Required action
Return every line from the one with "When cobalt-iron-zirconium-boron metallic" through the one with "offset (NaHF2 minus", inclusive, exactly as it appears below.

Content starts

Values estimated by a neural network for real and hypothetical materials.

bcc W(100) contact to CuInTe2(110), coincidence cell 2 by ML-r2SCAN+rVV10 with HSE06 band edges (remark: this method failed a lab check) -> electron barrier height 0.3 eV
erbium iodide (ErI2) in P63/mmc, No. 194, (0001) surface by ML-r2SCAN+D4 -> E_surf 0.1 J/m²
VNi3/CdSe(000-1) contact by ML-r2SCAN -> specific interface energy γi 1.0 J/m²
C9H6NiN6O2(31-1) surface in C2/m, No. 12, from the bulk band edges by ML-r2SCAN+rVV10 -> IP 6.0 eV
nickel germanide (Ni3Ge) in P63/mmc, No. 194, (10-10) surface by ML-RPBE -> RPBE-calculated oxygen adsorption energy ΔE_O* 0.7 eV
amorphous Al33Ga31Ir23Sn13 oxide by ML-r2SCAN+rVV10 (remark: a learned potential made the glass) -> Young's modulus 121 GPa
Cs3Ac3PaS8 in Cmcm by ML-r2SCAN+rVV10 -> electron effective mass m* 1.4 m₀
CsTbSi2S2O10 in P63/mmc, No. 194 by an ML model of an optimally tuned hybrid with spin-orbit coupling (remark: 4f levels left out) -> estimated band gap Eg 8.3 eV
Zr3Ga4C6 in R-3m, (0001) surface by ML-r2SCAN -> E_vac − EF 4.3 eV
RhB in Cmcm, B migration by the interstitial mechanism, path: the easiest by ML-r2SCAN on a learned potential's paths -> migration barrier 1.2 eV
Au(111)/MgCO3(10−14) interface by ML-r2SCAN+rVV10 with HSE06 band edges -> electron barrier height 3.5 eV
TaNi12Si3 in P4/mmm by ML-r2SCAN -> plasma frequency 2.0 eV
Estimates from a network trained on simulations for real and hypothetical materials (not simulated directly).

When cobalt-iron-zirconium-boron metallic glass (67 at.% Co, 14 at.% Fe, 7 at.% Zr and 12 at.% B) is calculated with ML-r²SCAN (remark: a learned potential made the glass), the per-atom formation energy is 0.00 eV per atom.
When orthorhombic InS(100) deposited on cubic BeSe(110) is calculated with ML-r2SCAN+rVV10 with HSE06 band edges, the ΔEv (InS relative to BeSe) is -0.93 eV.
We ran ML-r²SCAN on amorphous SiO2/HfO2 with an oxide layer of 75% U and 25% Nb (remark: a learned potential made the glass; this method failed a lab check; the HfO2 is largely crystalline) and found that its Vth shift is -0.248 V.
When (Lu,Po)Ox-inserted amorphous SiO₂/HfO₂ (inserted cations: 75% Lu, 25% Po) is calculated with ML-r²SCAN (remark: a learned potential made the glass; this method failed a lab check; the HfO2 is largely crystalline), the Vth shift is -0.614 V.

Crystal & Symmetry & Theory & Optical constant n at 589 nm \\
\hline
CsNpNbO6 (cesium neptunium niobium oxide) & #74 & ML-r2SCAN shifted to the HSE06 gap & 2.20 \\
{"compound": "γ-Ca2GeO4(100)/rhombohedral NaLuS2(10-14) stack", "method": "ML-r²SCAN+rVV10 with HSE06 band edges", "valence-band offset (Ca2GeO4 minus NaLuS2) [eV]": -2.08}
{"compound": "Pn-3m Cu2O(111) on P-421m BaSe3(001), fit 2", "method": "ML-r²SCAN+rVV10 with HSE06 band edges", "valence-band offset (Cu2O minus BaSe3) [eV]": 0.63}
{"compound": "rhombohedral NaHF2(01-12)/A-Nd2O3(0001) stack", "method": "ML-r²SCAN+rVV10 with HSE06 band edges", "remark": "4f levels left out", "valence-band offset (NaHF2 minus Nd2O3) [eV]": -4.14}
{"compound": "P63/mmc YCuO2(11-20) on Cmcm Ta3N5(110)", "method": "ML-r²SCAN+rVV10 with HSE06 band edges", "valence-band offset (YCuO2 minus Ta3N5) [eV]": -0.11}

Content ends

Response
When cobalt-iron-zirconium-boron metallic glass (67 at.% Co, 14 at.% Fe, 7 at.% Zr and 12 at.% B) is calculated with ML-r²SCAN (remark: a learned potential made the glass), the per-atom formation energy is 0.00 eV per atom.
When orthorhombic InS(100) deposited on cubic BeSe(110) is calculated with ML-r2SCAN+rVV10 with HSE06 band edges, the ΔEv (InS relative to BeSe) is -0.93 eV.
We ran ML-r²SCAN on amorphous SiO2/HfO2 with an oxide layer of 75% U and 25% Nb (remark: a learned potential made the glass; this method failed a lab check; the HfO2 is largely crystalline) and found that its Vth shift is -0.248 V.
When (Lu,Po)Ox-inserted amorphous SiO₂/HfO₂ (inserted cations: 75% Lu, 25% Po) is calculated with ML-r²SCAN (remark: a learned potential made the glass; this method failed a lab check; the HfO2 is largely crystalline), the Vth shift is -0.614 V.

Crystal & Symmetry & Theory & Optical constant n at 589 nm \\
\hline
CsNpNbO6 (cesium neptunium niobium oxide) & #74 & ML-r2SCAN shifted to the HSE06 gap & 2.20 \\
{"compound": "γ-Ca2GeO4(100)/rhombohedral NaLuS2(10-14) stack", "method": "ML-r²SCAN+rVV10 with HSE06 band edges", "valence-band offset (Ca2GeO4 minus NaLuS2) [eV]": -2.08}
{"compound": "Pn-3m Cu2O(111) on P-421m BaSe3(001), fit 2", "method": "ML-r²SCAN+rVV10 with HSE06 band edges", "valence-band offset (Cu2O minus BaSe3) [eV]": 0.63}
{"compound": "rhombohedral NaHF2(01-12)/A-Nd2O3(0001) stack", "method": "ML-r²SCAN+rVV10 with HSE06 band edges", "remark": "4f levels left out", "valence-band offset (NaHF2 minus Nd2O3) [eV]": -4.14}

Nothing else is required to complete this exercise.